AIM OF THE EXERCISE: In the records that follow, the lines from the one containing "According to r²SCAN+rVV10, the reaction Ir(HCOO)2*" to the one containing "At the HSE06-D3(BJ)//r²SCAN+rVV10 level, the reaction Al(py)*", inclusive, are to be given again exactly.

### STORED DATA ###

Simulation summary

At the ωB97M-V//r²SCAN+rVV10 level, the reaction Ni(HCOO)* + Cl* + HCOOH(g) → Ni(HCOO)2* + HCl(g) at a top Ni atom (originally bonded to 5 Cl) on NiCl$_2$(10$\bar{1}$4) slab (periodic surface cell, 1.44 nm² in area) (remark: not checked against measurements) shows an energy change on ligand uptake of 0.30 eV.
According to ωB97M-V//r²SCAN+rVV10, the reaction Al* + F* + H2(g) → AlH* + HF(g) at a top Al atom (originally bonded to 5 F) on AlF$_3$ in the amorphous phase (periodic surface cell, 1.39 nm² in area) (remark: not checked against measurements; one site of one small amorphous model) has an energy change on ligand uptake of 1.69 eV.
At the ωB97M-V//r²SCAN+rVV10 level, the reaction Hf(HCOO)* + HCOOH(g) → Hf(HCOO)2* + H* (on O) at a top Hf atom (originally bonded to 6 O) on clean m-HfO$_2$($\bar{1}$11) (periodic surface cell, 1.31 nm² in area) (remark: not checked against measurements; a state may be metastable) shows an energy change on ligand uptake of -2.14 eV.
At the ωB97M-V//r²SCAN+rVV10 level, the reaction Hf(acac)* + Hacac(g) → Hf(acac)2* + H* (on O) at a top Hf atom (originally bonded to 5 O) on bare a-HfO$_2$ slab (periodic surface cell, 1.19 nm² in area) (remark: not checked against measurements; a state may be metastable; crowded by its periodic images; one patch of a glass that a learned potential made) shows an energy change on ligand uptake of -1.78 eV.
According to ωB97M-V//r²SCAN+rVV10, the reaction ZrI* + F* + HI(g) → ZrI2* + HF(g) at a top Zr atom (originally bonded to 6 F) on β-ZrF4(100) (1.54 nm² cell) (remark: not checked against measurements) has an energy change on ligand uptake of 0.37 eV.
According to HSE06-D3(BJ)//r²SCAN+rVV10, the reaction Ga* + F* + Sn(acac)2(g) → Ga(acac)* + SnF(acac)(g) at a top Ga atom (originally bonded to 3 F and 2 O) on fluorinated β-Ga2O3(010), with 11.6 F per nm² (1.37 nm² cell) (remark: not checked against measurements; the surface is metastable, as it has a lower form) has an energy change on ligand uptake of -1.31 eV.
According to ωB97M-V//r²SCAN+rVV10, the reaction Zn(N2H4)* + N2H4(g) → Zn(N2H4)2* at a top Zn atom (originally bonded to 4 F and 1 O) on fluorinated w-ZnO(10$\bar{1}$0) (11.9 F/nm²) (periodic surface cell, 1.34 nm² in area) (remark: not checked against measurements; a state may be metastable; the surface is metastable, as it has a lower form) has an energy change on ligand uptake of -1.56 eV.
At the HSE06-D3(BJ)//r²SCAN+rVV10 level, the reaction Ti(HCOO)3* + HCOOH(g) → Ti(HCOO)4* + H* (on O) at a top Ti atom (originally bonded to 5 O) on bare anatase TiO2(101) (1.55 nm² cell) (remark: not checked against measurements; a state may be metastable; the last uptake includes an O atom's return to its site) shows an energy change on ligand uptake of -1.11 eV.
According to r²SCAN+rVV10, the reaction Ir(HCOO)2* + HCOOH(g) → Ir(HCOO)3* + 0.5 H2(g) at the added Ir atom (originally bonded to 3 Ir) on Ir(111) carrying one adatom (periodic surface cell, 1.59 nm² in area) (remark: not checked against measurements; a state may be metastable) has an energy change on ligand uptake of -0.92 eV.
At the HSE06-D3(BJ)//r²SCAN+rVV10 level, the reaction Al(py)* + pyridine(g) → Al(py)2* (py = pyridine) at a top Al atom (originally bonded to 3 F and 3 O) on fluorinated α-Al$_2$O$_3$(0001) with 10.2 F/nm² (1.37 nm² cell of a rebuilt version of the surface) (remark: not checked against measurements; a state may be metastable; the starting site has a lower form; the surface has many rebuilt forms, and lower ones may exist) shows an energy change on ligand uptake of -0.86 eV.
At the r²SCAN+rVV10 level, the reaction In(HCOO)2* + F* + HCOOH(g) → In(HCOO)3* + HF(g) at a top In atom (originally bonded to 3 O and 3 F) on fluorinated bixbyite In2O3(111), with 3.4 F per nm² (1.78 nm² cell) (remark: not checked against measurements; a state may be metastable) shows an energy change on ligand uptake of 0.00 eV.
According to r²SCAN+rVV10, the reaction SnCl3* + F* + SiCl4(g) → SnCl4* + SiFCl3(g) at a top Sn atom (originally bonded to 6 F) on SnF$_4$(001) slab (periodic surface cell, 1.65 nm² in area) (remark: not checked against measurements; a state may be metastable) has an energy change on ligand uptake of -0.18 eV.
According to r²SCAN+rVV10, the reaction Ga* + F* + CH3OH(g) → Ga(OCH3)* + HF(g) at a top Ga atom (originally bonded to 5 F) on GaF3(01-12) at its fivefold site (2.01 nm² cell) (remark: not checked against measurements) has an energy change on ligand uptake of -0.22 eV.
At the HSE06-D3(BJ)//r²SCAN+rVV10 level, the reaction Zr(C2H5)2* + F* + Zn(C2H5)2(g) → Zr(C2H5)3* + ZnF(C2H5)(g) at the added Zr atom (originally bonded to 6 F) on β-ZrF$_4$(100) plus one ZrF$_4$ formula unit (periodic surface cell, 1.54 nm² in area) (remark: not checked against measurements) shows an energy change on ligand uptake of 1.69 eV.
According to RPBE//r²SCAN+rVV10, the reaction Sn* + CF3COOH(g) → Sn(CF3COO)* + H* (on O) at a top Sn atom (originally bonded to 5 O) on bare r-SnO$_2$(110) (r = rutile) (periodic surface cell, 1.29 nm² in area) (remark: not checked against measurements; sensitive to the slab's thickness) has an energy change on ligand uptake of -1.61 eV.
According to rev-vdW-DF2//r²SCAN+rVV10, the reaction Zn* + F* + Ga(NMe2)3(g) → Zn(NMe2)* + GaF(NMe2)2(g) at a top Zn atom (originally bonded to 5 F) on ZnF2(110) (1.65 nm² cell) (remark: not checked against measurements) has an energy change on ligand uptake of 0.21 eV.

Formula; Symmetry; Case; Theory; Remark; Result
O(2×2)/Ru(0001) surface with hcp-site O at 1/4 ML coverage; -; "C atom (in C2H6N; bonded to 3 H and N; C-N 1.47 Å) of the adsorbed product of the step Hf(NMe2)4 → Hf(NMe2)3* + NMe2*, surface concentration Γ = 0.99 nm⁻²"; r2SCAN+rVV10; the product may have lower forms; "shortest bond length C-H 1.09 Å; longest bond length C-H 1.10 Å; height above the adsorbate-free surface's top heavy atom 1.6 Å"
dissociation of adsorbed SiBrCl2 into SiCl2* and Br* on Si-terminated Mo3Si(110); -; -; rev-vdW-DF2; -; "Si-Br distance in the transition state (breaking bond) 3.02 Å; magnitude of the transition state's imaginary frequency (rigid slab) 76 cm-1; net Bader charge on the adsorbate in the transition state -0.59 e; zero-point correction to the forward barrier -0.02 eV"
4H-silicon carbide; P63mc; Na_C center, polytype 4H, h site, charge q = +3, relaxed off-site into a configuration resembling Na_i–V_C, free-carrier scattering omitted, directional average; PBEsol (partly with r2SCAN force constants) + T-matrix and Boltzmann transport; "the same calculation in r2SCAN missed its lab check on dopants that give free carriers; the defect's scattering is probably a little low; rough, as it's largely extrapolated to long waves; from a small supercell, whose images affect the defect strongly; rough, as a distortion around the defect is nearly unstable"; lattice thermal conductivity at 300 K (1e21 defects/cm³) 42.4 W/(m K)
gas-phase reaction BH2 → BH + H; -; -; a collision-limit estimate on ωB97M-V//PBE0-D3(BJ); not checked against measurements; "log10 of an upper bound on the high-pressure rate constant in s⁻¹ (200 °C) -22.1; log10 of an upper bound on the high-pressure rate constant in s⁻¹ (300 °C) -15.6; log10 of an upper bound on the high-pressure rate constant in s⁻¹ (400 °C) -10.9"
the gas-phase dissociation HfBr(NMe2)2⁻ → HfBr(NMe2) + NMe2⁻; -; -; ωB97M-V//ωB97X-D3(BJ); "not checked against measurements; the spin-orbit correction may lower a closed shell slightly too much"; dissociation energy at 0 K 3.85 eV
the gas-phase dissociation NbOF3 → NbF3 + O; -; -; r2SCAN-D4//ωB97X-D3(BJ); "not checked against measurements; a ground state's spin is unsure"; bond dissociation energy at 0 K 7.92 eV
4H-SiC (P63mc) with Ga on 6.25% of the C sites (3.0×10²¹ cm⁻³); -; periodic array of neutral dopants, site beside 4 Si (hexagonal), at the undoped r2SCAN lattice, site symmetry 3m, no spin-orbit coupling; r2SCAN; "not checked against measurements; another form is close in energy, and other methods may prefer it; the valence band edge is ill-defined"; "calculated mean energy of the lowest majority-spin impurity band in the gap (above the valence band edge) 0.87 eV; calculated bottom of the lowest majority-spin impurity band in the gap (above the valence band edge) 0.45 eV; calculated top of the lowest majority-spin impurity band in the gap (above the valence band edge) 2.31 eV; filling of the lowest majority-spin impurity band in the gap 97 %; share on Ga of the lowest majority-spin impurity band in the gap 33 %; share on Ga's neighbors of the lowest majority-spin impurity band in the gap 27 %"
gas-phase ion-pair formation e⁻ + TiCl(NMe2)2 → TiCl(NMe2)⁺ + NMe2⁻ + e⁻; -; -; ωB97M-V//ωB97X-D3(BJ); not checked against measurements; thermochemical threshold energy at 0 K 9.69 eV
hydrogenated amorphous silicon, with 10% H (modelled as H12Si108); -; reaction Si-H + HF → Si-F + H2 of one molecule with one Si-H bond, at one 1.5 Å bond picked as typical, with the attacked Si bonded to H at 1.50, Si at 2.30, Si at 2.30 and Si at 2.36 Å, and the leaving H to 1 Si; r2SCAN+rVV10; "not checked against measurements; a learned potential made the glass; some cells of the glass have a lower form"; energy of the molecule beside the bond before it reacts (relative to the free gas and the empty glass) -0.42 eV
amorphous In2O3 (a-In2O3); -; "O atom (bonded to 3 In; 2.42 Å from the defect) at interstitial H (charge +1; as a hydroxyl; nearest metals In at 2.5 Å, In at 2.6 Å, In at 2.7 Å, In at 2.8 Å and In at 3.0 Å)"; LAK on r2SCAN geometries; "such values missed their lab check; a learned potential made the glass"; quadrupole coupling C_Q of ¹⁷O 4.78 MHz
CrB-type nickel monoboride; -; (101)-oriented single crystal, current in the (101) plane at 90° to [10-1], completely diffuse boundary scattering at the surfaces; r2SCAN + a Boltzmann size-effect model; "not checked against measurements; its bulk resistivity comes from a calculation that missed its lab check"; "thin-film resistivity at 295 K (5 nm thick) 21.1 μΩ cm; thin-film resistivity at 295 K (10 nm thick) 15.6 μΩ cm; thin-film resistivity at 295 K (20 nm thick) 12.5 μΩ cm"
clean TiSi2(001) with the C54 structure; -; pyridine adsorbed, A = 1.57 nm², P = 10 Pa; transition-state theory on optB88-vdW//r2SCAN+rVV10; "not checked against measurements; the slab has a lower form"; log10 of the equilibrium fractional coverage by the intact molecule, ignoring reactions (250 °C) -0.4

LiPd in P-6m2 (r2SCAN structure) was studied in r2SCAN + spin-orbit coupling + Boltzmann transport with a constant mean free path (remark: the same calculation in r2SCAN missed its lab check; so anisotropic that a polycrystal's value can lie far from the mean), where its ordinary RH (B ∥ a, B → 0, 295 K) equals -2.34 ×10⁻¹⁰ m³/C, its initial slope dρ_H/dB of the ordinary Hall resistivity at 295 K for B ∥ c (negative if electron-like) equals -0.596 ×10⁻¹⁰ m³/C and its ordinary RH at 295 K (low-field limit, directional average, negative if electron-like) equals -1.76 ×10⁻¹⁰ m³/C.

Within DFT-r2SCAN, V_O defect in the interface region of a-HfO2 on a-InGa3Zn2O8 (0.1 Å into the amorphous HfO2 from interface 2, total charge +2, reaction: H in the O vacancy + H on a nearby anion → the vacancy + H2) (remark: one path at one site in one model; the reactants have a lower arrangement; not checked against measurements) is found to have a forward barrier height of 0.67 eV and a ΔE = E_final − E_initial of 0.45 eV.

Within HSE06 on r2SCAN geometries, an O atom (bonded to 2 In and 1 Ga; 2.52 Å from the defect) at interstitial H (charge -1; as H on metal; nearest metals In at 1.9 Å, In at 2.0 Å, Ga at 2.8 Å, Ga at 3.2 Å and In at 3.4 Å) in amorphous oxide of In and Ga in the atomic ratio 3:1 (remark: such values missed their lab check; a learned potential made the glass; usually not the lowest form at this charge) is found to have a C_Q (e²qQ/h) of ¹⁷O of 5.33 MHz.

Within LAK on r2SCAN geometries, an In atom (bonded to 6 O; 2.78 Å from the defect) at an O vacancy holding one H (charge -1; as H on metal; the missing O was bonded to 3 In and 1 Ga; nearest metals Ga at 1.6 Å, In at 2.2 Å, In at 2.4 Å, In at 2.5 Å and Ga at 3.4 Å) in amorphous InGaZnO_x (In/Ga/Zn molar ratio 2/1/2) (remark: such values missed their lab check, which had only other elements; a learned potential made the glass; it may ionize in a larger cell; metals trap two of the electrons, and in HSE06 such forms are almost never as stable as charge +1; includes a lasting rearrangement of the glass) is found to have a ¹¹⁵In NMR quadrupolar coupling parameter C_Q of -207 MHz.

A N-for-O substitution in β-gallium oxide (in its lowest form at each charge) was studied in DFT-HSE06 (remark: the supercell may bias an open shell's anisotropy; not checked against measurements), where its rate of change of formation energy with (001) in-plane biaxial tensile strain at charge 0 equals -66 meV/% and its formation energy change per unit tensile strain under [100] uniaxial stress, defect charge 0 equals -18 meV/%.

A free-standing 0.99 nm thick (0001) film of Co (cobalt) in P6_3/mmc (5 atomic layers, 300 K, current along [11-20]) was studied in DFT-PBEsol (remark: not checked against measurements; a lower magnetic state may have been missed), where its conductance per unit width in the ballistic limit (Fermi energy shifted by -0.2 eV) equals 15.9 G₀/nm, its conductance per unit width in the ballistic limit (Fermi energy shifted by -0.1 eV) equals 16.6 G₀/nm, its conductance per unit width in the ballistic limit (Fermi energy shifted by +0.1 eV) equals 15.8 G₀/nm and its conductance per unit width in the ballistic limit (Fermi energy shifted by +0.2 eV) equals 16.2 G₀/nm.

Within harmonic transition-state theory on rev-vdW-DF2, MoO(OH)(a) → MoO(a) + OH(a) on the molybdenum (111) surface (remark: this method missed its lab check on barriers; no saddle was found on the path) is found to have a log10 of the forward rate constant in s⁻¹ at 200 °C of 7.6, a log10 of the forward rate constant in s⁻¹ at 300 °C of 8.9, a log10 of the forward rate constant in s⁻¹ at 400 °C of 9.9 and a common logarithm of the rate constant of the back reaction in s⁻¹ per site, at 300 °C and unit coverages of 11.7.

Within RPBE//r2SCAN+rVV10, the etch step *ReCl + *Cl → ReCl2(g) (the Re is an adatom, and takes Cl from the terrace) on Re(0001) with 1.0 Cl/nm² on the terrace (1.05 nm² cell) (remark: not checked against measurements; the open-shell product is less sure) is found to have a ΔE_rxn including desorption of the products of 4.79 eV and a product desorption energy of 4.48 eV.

###

REPLY:
According to r²SCAN+rVV10, the reaction Ir(HCOO)2* + HCOOH(g) → Ir(HCOO)3* + 0.5 H2(g) at the added Ir atom (originally bonded to 3 Ir) on Ir(111) carrying one adatom (periodic surface cell, 1.59 nm² in area) (remark: not checked against measurements; a state may be metastable) has an energy change on ligand uptake of -0.92 eV.
At the HSE06-D3(BJ)//r²SCAN+rVV10 level, the reaction Al(py)* + pyridine(g) → Al(py)2* (py = pyridine) at a top Al atom (originally bonded to 3 F and 3 O) on fluorinated α-Al$_2$O$_3$(0001) with 10.2 F/nm² (1.37 nm² cell of a rebuilt version of the surface) (remark: not checked against measurements; a state may be metastable; the starting site has a lower form; the surface has many rebuilt forms, and lower ones may exist) shows an energy change on ligand uptake of -0.86 eV.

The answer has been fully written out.